**Description of the task:**
Reproduce the entire listing below exactly.

**Provided material:**
First-principles data

Calculations on Ga$_4$SeTe$_3$ [Pm] with HISS+SOC (remark: doubtful: it includes the strain energy of another functional's geometry) yield an energy of mixing from GaSe and GaTe in the R3m structure of 16.82 meV/atom.

Calculations on Ga$_2$SeTe [Pm] with optB88-vdW yield an energy of mixing from GaSe and GaTe in the R3m structure of 12.66 meV/atom.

**Result for this task:**
First-principles data

Calculations on Ga$_4$SeTe$_3$ [Pm] with HISS+SOC (remark: doubtful: it includes the strain energy of another functional's geometry) yield an energy of mixing from GaSe and GaTe in the R3m structure of 16.82 meV/atom.

Calculations on Ga$_2$SeTe [Pm] with optB88-vdW yield an energy of mixing from GaSe and GaTe in the R3m structure of 12.66 meV/atom.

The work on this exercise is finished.